What the task asks: Where a line holds the word "anion", copy it from the records.

§

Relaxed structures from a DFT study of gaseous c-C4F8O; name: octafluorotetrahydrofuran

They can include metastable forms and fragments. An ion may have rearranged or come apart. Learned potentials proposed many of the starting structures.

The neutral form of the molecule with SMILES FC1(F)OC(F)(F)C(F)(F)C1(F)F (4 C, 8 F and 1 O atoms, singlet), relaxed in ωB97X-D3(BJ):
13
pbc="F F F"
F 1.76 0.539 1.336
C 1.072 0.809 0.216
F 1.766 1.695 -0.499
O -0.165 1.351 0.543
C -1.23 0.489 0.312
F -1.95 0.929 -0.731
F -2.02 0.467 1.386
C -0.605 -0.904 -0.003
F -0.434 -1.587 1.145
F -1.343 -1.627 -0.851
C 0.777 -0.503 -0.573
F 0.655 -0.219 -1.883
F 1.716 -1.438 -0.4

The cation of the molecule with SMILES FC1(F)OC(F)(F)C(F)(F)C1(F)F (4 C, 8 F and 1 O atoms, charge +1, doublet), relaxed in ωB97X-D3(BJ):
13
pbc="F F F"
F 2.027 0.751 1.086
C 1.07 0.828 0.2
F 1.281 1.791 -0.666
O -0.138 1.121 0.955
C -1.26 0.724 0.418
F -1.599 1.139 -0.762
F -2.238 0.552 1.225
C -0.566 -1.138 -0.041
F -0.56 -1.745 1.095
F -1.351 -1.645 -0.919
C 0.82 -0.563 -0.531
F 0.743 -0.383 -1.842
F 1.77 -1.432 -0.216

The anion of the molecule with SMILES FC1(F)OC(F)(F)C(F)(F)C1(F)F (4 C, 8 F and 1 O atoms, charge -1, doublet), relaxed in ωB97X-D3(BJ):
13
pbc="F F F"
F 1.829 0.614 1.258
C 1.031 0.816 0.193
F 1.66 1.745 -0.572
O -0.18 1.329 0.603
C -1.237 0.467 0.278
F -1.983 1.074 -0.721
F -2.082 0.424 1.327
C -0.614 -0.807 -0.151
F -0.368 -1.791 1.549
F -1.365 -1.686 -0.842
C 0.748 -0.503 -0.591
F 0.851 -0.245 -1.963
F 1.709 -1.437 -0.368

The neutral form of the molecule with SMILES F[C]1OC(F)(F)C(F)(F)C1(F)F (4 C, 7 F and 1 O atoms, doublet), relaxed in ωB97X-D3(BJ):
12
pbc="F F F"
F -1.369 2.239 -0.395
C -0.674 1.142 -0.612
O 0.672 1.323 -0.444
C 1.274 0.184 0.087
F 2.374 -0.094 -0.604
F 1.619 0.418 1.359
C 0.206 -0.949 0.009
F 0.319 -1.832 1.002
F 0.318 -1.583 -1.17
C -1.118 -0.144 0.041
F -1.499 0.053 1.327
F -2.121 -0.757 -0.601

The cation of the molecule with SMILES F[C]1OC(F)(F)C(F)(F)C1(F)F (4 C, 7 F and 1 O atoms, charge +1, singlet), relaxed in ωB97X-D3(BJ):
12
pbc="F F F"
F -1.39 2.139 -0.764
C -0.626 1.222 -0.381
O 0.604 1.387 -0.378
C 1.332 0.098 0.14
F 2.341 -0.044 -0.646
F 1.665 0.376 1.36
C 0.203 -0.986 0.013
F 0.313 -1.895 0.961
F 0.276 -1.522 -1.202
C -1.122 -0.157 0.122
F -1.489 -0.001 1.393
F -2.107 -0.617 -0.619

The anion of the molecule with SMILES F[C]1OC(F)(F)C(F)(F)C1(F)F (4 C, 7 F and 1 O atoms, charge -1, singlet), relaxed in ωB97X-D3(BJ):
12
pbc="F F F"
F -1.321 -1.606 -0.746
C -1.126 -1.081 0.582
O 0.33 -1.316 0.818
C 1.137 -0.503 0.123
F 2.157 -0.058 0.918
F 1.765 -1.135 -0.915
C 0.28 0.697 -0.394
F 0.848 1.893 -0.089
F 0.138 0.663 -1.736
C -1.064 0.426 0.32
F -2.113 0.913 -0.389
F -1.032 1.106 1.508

§

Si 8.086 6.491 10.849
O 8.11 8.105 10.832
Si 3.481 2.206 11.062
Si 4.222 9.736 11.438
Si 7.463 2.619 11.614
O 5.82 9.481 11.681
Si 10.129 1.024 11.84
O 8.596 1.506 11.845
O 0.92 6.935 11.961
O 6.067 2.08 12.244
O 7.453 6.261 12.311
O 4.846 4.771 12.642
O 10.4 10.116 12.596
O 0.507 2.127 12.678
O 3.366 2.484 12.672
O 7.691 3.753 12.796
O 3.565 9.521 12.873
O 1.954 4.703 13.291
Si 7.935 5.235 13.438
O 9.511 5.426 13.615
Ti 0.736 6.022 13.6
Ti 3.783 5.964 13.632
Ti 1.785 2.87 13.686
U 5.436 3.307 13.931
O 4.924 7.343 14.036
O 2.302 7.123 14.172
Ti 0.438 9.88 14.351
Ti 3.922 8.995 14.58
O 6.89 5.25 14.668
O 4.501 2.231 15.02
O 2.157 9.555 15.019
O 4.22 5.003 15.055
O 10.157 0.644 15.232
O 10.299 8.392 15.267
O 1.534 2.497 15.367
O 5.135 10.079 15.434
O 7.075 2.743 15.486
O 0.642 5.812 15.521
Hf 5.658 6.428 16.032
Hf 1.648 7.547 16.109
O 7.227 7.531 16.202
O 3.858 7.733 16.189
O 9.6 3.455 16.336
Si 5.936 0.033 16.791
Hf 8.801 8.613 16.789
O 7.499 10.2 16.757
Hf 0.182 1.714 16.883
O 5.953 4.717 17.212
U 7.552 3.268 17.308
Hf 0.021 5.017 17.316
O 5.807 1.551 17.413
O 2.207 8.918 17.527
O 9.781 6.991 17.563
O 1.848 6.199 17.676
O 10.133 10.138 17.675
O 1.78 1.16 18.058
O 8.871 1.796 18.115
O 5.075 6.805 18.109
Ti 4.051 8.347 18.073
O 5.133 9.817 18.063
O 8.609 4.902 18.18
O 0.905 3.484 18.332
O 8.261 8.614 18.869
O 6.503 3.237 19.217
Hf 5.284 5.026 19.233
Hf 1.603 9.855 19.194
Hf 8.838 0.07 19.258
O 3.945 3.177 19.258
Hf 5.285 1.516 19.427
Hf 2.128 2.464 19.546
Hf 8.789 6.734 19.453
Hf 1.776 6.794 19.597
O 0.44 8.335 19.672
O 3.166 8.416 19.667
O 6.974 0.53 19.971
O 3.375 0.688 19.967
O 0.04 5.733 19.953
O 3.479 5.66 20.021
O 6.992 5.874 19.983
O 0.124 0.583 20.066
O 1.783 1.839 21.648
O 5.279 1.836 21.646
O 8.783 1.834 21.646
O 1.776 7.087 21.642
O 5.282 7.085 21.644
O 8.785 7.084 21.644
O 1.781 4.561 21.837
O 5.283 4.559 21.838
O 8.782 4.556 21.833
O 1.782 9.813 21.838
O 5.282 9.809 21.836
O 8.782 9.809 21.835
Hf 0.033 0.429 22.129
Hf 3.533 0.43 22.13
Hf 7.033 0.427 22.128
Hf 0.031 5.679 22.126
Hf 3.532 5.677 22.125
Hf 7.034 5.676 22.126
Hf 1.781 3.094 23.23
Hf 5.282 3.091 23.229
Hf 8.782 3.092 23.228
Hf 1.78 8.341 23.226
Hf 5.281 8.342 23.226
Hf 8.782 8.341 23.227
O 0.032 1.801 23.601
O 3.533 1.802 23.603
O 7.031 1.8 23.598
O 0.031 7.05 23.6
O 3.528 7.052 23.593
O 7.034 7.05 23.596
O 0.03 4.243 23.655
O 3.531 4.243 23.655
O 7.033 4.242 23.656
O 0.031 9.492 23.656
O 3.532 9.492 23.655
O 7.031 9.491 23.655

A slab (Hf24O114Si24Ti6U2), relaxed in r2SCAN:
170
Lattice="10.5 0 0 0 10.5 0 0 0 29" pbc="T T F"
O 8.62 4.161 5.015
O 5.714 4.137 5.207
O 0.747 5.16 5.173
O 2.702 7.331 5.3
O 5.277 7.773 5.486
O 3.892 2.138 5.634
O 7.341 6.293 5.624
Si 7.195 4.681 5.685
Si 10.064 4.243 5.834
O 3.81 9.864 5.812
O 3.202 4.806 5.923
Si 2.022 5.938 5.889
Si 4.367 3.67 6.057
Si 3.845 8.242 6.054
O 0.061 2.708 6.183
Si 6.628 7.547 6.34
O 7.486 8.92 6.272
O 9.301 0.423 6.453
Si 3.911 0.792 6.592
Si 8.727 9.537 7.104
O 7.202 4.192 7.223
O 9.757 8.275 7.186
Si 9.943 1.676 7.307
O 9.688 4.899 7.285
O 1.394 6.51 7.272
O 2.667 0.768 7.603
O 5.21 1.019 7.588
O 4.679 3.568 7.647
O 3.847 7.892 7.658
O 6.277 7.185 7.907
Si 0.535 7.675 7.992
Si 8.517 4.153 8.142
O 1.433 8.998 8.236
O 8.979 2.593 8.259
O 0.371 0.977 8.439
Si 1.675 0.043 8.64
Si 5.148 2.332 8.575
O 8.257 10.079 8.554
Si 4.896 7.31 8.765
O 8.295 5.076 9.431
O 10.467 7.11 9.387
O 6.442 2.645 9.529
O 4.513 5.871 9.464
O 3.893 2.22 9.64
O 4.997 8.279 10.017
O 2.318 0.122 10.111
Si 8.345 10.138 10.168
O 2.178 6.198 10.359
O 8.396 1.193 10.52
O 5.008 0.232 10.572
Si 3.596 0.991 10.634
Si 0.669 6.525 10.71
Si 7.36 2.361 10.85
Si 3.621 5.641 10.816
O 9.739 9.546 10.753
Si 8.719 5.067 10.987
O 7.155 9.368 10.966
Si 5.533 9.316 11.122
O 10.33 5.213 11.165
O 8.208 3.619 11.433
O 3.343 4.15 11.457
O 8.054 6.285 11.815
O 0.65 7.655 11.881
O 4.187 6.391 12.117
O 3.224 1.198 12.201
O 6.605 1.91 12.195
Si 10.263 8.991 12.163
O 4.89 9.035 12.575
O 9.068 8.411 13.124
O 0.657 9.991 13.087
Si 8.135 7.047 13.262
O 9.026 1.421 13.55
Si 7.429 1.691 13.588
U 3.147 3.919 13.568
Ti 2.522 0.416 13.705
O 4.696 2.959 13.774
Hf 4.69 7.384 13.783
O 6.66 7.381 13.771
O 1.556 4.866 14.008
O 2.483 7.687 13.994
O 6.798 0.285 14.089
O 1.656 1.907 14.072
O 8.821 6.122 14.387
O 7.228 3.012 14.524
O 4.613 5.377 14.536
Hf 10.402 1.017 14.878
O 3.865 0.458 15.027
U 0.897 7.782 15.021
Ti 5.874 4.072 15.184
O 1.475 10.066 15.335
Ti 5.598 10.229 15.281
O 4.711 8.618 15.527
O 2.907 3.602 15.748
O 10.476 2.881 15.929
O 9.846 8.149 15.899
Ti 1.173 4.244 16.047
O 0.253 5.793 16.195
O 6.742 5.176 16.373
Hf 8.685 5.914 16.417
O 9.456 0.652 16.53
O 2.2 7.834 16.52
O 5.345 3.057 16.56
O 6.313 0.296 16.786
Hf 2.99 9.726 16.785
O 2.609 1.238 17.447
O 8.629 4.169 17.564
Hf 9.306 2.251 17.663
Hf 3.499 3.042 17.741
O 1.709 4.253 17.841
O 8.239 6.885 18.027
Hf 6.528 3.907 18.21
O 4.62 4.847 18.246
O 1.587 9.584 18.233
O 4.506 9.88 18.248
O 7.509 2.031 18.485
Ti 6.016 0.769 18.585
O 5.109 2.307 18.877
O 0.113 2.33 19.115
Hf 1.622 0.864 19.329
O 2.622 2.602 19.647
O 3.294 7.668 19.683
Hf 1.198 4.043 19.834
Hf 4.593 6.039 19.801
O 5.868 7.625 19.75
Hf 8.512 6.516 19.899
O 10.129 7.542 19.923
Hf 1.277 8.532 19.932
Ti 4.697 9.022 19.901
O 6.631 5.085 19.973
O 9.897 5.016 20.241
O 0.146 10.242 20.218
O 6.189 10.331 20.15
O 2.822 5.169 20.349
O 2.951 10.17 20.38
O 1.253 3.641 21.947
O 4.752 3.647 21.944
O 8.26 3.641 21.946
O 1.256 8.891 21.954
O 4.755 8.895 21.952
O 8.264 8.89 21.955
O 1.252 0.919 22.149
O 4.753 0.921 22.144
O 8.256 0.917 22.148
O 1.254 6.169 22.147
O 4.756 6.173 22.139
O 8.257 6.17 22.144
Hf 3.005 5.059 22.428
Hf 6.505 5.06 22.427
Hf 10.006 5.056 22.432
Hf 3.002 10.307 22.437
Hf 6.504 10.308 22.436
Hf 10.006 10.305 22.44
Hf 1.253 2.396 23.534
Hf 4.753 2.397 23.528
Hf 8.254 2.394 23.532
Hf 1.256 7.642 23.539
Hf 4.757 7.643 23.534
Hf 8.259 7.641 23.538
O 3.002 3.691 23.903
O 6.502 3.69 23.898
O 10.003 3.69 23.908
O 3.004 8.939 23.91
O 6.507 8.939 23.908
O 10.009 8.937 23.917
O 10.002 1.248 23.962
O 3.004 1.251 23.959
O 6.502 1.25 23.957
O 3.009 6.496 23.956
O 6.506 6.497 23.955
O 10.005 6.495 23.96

§

Output below:
The anion of the molecule with SMILES FC1(F)OC(F)(F)C(F)(F)C1(F)F (4 C, 8 F and 1 O atoms, charge -1, doublet), relaxed in ωB97X-D3(BJ):
The anion of the molecule with SMILES F[C]1OC(F)(F)C(F)(F)C1(F)F (4 C, 7 F and 1 O atoms, charge -1, singlet), relaxed in ωB97X-D3(BJ):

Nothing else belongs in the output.